Problem description:
Which lines run from the one containing "C 2.029 8.454 15.751" to the end of the entries? Copy them exactly, both ends included, and give nothing else.

Collection entries:

....................

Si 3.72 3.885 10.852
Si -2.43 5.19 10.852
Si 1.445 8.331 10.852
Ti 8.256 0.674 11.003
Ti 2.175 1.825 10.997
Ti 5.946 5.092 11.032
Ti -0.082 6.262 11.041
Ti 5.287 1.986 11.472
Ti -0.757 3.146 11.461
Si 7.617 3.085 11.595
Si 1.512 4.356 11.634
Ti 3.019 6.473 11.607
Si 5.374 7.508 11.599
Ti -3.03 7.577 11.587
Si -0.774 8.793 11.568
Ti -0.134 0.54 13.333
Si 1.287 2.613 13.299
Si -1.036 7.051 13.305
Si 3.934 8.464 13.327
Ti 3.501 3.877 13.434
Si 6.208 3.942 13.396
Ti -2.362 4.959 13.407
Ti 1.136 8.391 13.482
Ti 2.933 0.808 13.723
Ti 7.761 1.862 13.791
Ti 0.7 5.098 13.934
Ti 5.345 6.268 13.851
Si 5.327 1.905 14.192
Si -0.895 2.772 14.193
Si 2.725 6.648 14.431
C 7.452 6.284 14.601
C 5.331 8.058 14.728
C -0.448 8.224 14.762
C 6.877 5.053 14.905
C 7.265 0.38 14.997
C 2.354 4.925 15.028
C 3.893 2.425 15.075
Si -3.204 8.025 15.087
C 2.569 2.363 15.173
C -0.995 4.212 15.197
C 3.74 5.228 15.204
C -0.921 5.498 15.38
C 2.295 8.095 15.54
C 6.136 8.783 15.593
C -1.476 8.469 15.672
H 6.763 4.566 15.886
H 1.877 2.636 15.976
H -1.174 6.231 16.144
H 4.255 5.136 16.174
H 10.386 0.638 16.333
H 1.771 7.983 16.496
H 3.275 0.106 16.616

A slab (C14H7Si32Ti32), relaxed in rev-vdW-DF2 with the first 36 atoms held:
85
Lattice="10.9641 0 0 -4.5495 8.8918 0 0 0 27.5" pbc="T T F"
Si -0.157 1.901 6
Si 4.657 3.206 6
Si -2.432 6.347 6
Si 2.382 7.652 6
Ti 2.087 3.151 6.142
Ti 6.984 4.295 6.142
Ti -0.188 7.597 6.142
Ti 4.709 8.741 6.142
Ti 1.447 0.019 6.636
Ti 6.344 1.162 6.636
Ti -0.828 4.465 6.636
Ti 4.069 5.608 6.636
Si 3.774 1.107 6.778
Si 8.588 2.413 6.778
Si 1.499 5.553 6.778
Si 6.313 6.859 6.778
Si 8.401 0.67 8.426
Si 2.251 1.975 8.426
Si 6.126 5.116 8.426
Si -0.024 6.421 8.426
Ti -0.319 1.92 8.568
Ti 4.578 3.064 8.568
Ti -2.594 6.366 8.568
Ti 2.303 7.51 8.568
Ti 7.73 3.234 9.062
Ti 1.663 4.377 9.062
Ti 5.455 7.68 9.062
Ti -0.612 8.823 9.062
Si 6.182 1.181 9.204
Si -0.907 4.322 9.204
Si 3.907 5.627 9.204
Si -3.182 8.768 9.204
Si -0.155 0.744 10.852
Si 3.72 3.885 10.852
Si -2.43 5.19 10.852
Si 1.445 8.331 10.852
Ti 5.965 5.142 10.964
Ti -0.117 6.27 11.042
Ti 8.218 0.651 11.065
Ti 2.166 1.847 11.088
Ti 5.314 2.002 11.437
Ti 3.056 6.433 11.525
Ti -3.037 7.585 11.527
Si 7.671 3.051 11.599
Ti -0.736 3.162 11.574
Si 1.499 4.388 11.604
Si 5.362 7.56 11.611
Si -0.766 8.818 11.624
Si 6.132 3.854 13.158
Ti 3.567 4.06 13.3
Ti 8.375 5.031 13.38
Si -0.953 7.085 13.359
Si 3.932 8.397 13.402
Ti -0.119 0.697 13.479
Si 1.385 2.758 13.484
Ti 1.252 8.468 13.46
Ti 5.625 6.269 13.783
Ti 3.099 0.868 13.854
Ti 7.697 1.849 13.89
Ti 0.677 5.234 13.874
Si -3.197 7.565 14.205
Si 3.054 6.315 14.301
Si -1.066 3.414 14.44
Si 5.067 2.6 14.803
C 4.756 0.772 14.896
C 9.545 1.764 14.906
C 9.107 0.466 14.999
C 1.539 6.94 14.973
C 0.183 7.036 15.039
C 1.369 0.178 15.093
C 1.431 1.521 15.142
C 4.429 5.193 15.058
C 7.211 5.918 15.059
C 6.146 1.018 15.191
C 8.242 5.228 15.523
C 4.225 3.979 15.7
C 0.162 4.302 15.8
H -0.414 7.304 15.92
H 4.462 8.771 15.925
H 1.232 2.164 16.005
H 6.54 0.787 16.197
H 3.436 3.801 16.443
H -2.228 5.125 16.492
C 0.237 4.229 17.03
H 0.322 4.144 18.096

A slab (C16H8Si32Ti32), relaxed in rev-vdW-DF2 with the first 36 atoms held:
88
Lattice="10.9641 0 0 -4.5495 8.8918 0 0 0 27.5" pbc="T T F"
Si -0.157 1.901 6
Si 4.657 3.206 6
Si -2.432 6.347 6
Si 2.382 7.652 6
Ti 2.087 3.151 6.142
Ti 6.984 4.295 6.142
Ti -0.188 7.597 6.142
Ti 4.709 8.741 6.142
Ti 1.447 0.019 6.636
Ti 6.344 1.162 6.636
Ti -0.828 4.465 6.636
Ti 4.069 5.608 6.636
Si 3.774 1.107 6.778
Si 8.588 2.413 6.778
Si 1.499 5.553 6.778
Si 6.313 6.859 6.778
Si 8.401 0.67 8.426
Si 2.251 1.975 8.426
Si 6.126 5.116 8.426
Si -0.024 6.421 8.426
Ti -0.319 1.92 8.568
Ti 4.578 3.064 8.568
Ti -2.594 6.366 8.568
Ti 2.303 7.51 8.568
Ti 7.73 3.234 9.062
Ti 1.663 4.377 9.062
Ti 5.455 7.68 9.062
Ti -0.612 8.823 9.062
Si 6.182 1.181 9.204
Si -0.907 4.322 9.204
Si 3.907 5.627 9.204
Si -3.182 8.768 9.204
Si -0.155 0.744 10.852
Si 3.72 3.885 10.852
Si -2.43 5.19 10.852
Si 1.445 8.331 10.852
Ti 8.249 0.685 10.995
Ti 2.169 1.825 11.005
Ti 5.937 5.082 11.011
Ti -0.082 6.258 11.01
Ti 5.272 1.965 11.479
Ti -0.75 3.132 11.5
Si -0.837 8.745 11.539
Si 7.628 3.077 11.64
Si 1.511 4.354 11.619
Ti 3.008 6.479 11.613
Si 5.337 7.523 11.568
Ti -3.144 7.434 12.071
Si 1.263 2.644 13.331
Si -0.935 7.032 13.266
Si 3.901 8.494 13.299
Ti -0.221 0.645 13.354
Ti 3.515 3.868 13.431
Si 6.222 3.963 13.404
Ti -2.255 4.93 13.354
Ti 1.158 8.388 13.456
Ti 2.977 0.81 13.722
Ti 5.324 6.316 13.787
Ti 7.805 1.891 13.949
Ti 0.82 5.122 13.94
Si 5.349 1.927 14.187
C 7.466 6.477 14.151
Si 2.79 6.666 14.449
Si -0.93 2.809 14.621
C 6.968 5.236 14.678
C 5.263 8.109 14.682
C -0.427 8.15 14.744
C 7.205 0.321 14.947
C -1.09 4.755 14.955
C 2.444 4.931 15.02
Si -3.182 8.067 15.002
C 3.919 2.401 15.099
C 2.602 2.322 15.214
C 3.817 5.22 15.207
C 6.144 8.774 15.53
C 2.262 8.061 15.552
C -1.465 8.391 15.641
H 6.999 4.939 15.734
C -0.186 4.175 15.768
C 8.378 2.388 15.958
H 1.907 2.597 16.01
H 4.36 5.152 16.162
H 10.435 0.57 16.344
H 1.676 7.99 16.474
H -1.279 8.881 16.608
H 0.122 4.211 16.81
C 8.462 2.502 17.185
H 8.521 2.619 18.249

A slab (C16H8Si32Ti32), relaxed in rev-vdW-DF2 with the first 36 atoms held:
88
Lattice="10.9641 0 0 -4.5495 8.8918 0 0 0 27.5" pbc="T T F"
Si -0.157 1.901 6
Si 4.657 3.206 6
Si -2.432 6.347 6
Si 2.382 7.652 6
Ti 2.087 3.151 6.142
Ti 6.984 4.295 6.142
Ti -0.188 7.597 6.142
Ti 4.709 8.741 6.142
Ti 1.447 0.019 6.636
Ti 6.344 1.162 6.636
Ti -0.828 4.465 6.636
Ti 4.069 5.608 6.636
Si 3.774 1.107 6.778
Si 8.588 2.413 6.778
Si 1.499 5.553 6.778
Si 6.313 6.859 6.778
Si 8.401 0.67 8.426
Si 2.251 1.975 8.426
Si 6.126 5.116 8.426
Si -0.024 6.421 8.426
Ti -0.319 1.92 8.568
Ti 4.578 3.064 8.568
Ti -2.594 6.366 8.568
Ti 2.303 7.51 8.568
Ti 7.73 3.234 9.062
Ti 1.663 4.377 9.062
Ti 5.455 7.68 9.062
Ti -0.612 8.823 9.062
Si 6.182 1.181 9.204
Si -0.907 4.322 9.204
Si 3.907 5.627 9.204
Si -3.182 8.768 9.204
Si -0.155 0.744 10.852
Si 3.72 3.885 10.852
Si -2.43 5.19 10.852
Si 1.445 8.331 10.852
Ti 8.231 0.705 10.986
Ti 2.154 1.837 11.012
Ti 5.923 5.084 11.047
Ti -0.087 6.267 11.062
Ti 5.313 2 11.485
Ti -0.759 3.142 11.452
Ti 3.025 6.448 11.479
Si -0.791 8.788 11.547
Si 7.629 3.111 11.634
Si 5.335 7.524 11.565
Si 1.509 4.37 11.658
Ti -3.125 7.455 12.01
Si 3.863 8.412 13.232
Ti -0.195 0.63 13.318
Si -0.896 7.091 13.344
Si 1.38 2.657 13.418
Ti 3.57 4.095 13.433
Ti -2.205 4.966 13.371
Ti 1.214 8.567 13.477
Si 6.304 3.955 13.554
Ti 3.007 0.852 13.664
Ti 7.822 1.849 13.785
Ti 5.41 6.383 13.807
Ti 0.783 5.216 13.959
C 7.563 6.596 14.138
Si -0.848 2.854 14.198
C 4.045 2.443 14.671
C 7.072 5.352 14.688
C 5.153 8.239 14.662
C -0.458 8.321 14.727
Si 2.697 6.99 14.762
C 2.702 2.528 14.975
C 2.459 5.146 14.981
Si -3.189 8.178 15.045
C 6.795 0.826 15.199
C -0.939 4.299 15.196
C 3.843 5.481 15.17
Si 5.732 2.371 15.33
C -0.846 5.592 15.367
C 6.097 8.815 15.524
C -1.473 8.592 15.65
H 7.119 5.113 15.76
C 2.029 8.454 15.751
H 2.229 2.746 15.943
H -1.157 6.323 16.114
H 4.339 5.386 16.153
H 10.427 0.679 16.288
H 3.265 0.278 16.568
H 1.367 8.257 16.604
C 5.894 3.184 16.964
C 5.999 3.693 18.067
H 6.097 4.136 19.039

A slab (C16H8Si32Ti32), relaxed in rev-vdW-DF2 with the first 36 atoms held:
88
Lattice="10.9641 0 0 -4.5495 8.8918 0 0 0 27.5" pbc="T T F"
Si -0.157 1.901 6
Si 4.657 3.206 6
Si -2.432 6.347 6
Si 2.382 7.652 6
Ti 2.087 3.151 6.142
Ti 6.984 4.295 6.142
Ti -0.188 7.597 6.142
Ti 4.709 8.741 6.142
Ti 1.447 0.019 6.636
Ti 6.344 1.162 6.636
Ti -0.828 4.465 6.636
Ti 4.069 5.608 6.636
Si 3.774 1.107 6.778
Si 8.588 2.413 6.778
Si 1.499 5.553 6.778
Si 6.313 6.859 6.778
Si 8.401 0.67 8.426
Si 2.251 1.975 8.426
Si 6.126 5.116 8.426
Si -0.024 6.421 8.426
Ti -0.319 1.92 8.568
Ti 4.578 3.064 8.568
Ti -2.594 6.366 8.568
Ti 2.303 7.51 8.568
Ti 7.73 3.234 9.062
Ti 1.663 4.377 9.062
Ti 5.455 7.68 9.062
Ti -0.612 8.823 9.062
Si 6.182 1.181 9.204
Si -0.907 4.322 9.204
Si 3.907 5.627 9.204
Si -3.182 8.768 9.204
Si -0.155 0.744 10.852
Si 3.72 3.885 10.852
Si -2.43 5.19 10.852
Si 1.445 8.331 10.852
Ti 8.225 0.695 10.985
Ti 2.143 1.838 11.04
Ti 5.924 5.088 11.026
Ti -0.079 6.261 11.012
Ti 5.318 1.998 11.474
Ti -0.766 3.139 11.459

....................

Solved problem:
C 2.029 8.454 15.751
H 2.229 2.746 15.943
H -1.157 6.323 16.114
H 4.339 5.386 16.153
H 10.427 0.679 16.288
H 3.265 0.278 16.568
H 1.367 8.257 16.604
C 5.894 3.184 16.964
C 5.999 3.693 18.067
H 6.097 4.136 19.039

A slab (C16H8Si32Ti32), relaxed in rev-vdW-DF2 with the first 36 atoms held:
88
Lattice="10.9641 0 0 -4.5495 8.8918 0 0 0 27.5" pbc="T T F"
Si -0.157 1.901 6
Si 4.657 3.206 6
Si -2.432 6.347 6
Si 2.382 7.652 6
Ti 2.087 3.151 6.142
Ti 6.984 4.295 6.142
Ti -0.188 7.597 6.142
Ti 4.709 8.741 6.142
Ti 1.447 0.019 6.636
Ti 6.344 1.162 6.636
Ti -0.828 4.465 6.636
Ti 4.069 5.608 6.636
Si 3.774 1.107 6.778
Si 8.588 2.413 6.778
Si 1.499 5.553 6.778
Si 6.313 6.859 6.778
Si 8.401 0.67 8.426
Si 2.251 1.975 8.426
Si 6.126 5.116 8.426
Si -0.024 6.421 8.426
Ti -0.319 1.92 8.568
Ti 4.578 3.064 8.568
Ti -2.594 6.366 8.568
Ti 2.303 7.51 8.568
Ti 7.73 3.234 9.062
Ti 1.663 4.377 9.062
Ti 5.455 7.68 9.062
Ti -0.612 8.823 9.062
Si 6.182 1.181 9.204
Si -0.907 4.322 9.204
Si 3.907 5.627 9.204
Si -3.182 8.768 9.204
Si -0.155 0.744 10.852
Si 3.72 3.885 10.852
Si -2.43 5.19 10.852
Si 1.445 8.331 10.852
Ti 8.225 0.695 10.985
Ti 2.143 1.838 11.04
Ti 5.924 5.088 11.026
Ti -0.079 6.261 11.012
Ti 5.318 1.998 11.474
Ti -0.766 3.139 11.459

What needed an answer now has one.